• **The task**: In the records below, find the line containing "Sn -11.379 -1.896 10.278" and the line containing "O -1.897 -1.897 11.431"; please repeat exactly the lines from one to the other, both included, and nothing more.

↓

Relaxed structures: Sn(100) on SnO(001) (litharge structure)

The metal film is strained to fit the substrate, and the learned potential PET-MAD placed it. DFT then relaxed the substrate's upper half and the film's two nearest planes, with the rest of the film rigid.

The strained film alone (56 Sn atoms), relaxed in r2SCAN+rVV10:
56
Lattice="-11.3785 0 0 -3.7928 -11.3785 0 0 0 30.6045" pbc="T T F"
Sn -8.61 -2.656 15.748
Sn -9.138 -9.216 15.767
Sn -11.315 -1.066 15.793
Sn -6.462 -10.814 15.866
Sn -11.889 -7.546 15.943
Sn -3.224 -5.913 15.897
Sn -5.977 -4.274 15.894
Sn -13.535 -9.976 16.035
Sn -4.841 -8.376 16.015
Sn -10.252 -5.111 16.019
Sn -1.557 -3.512 16.05
Sn -7.553 -6.76 16.072
Sn -4.288 -1.883 16.073
Sn -7.019 -0.232 16.113
Sn -8.263 -9.705 18.611
Sn -7.733 -3.175 18.602
Sn -10.452 -1.567 18.627
Sn -5.551 -11.329 18.688
Sn -12.109 -10.831 18.744
Sn -3.414 -9.214 18.726
Sn -10.93 -8.096 18.71
Sn -6.116 -7.604 18.712
Sn -2.278 -6.459 18.688
Sn -8.836 -5.944 18.714
Sn -4.99 -4.844 18.692
Sn -11.515 -4.351 18.723
Sn -2.872 -2.714 18.736
Sn -5.564 -1.096 18.76
Sn -11.249 -11.335 21.649
Sn -6.237 -10.929 21.649
Sn -13.958 -9.71 21.649
Sn -8.947 -9.303 21.649
Sn -5.289 -8.084 21.649
Sn -11.656 -7.678 21.649
Sn -7.998 -6.459 21.649
Sn -2.986 -6.052 21.649
Sn -10.707 -4.833 21.649
Sn -5.695 -4.427 21.649
Sn -2.038 -3.208 21.649
Sn -8.405 -2.801 21.649
Sn -4.747 -1.582 21.649
Sn -11.114 -1.176 21.649
Sn -5.56 -11.335 24.582
Sn -11.927 -10.929 24.582
Sn -8.269 -9.71 24.582
Sn -3.257 -9.304 24.582
Sn -10.978 -8.084 24.582
Sn -5.966 -7.678 24.582
Sn -2.309 -6.459 24.582
Sn -8.676 -6.053 24.582
Sn -5.018 -4.833 24.582
Sn -11.385 -4.427 24.582
Sn -7.727 -3.208 24.582
Sn -2.715 -2.802 24.582
Sn -10.437 -1.582 24.582
Sn -5.425 -1.176 24.582

The substrate's slab alone (36 O and 36 Sn atoms), relaxed in r2SCAN+rVV10:
72
Lattice="-11.3785 0 0 -3.7928 -11.3785 0 0 0 30.6045" pbc="T T F"
Sn -11.379 -9.482 5.5
Sn -7.586 -9.482 5.5
Sn -3.793 -9.482 5.5
Sn -11.379 -5.69 5.5
Sn -7.586 -5.69 5.5
Sn -3.793 -5.69 5.5
Sn -11.379 -1.897 5.5
Sn -7.586 -1.897 5.5
Sn -3.793 -1.897 5.5
O -13.275 -9.482 6.658
O -9.482 -9.482 6.658
O -5.689 -9.482 6.658
O -11.379 -7.586 6.658
O -7.586 -7.586 6.658
O -3.793 -7.586 6.658
O -9.482 -5.69 6.658
O -5.689 -5.69 6.658
O -1.897 -5.69 6.658
O -11.379 -3.793 6.658
O -7.586 -3.793 6.658
O -3.793 -3.793 6.658
O -9.482 -1.897 6.658
O -5.689 -1.897 6.658
O -1.896 -1.897 6.658
O -7.586 0 6.658
O -3.793 0 6.658
O 0 0 6.658
Sn -13.275 -7.586 7.811
Sn -9.482 -7.586 7.811
Sn -5.689 -7.586 7.811
Sn -9.482 -3.793 7.811
Sn -5.689 -3.793 7.811
Sn -1.896 -3.793 7.811
Sn -9.482 0 7.811
Sn -5.689 0 7.811
Sn -1.896 0 7.811
Sn -11.379 -9.482 10.278
Sn -7.586 -9.482 10.278
Sn -3.793 -9.482 10.278
Sn -11.378 -5.689 10.278
Sn -7.586 -5.689 10.278
Sn -3.793 -5.689 10.278
Sn -11.379 -1.896 10.278
Sn -7.586 -1.896 10.278
Sn -3.793 -1.896 10.278
O -13.275 -9.483 11.431
O -9.482 -9.483 11.431
O -5.689 -9.483 11.431
O -11.379 -7.586 11.431
O -7.586 -7.586 11.431
O -3.793 -7.586 11.431
O -9.482 -5.69 11.431
O -5.689 -5.69 11.431
O -1.897 -5.69 11.431
O -11.379 -3.793 11.431
O -7.586 -3.793 11.431
O -3.793 -3.793 11.431
O -9.482 -1.897 11.431
O -5.689 -1.897 11.431
O -1.897 -1.897 11.431
O -7.586 -0.001 11.431
O -3.793 -0.001 11.431
O 0 -0.001 11.431
Sn -13.275 -7.586 12.588
Sn -9.482 -7.586 12.588
Sn -5.69 -7.586 12.588
Sn -9.482 -3.793 12.588
Sn -5.69 -3.793 12.588
Sn -1.897 -3.793 12.588
Sn -9.482 -0.001 12.588
Sn -5.69 -0.001 12.588
Sn -1.897 -0.001 12.588

The strained film alone (56 Sn atoms), relaxed in r2SCAN+rVV10:
56
Lattice="-11.3785 0 0 -3.7928 -11.3785 0 0 0 30.6045" pbc="T T F"
Sn -6.664 -10.633 15.007
Sn -13.49 -9.977 15.04
Sn -9.373 -9.008 15.007
Sn -4.821 -8.352 15.04
Sn -12.082 -7.382 15.007
Sn -7.53 -6.727 15.04
Sn -3.413 -5.757 15.007
Sn -10.239 -5.101 15.04
Sn -6.122 -4.131 15.007
Sn -1.57 -3.475 15.04
Sn -8.831 -2.506 15.007
Sn -4.279 -1.85 15.04
Sn -11.54 -0.88 15.007
Sn -6.988 -0.225 15.04
Sn -5.447 -11.365 17.708
Sn -12.063 -10.823 17.719
Sn -8.156 -9.74 17.708
Sn -3.394 -9.198 17.719
Sn -10.865 -8.114 17.708
Sn -6.103 -7.572 17.719
Sn -2.196 -6.489 17.708
Sn -8.812 -5.947 17.719
Sn -4.905 -4.863 17.708
Sn -11.521 -4.321 17.719
Sn -7.614 -3.238 17.708
Sn -2.852 -2.696 17.719
Sn -10.323 -1.612 17.708
Sn -5.561 -1.07 17.719
Sn -11.244 -11.311 20.673
Sn -6.233 -10.905 20.673
Sn -13.954 -9.686 20.673
Sn -8.942 -9.28 20.673
Sn -5.284 -8.06 20.673
Sn -11.651 -7.654 20.673
Sn -7.994 -6.435 20.673
Sn -2.982 -6.029 20.673
Sn -10.703 -4.809 20.673
Sn -5.691 -4.403 20.673
Sn -2.033 -3.184 20.673
Sn -8.4 -2.778 20.673
Sn -4.743 -1.558 20.673
Sn -11.109 -1.152 20.673
Sn -5.555 -11.312 23.607
Sn -11.922 -10.905 23.607
Sn -8.264 -9.686 23.607
Sn -3.252 -9.28 23.607
Sn -10.974 -8.061 23.607
Sn -5.962 -7.654 23.607
Sn -2.304 -6.435 23.607
Sn -8.671 -6.029 23.607
Sn -5.013 -4.81 23.607
Sn -11.38 -4.403 23.607
Sn -7.723 -3.184 23.607
Sn -2.711 -2.778 23.607
Sn -10.432 -1.559 23.607
Sn -5.42 -1.152 23.607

↑

• **Exercise response**:
Sn -11.379 -1.896 10.278
Sn -7.586 -1.896 10.278
Sn -3.793 -1.896 10.278
O -13.275 -9.483 11.431
O -9.482 -9.483 11.431
O -5.689 -9.483 11.431
O -11.379 -7.586 11.431
O -7.586 -7.586 11.431
O -3.793 -7.586 11.431
O -9.482 -5.69 11.431
O -5.689 -5.69 11.431
O -1.897 -5.69 11.431
O -11.379 -3.793 11.431
O -7.586 -3.793 11.431
O -3.793 -3.793 11.431
O -9.482 -1.897 11.431
O -5.689 -1.897 11.431
O -1.897 -1.897 11.431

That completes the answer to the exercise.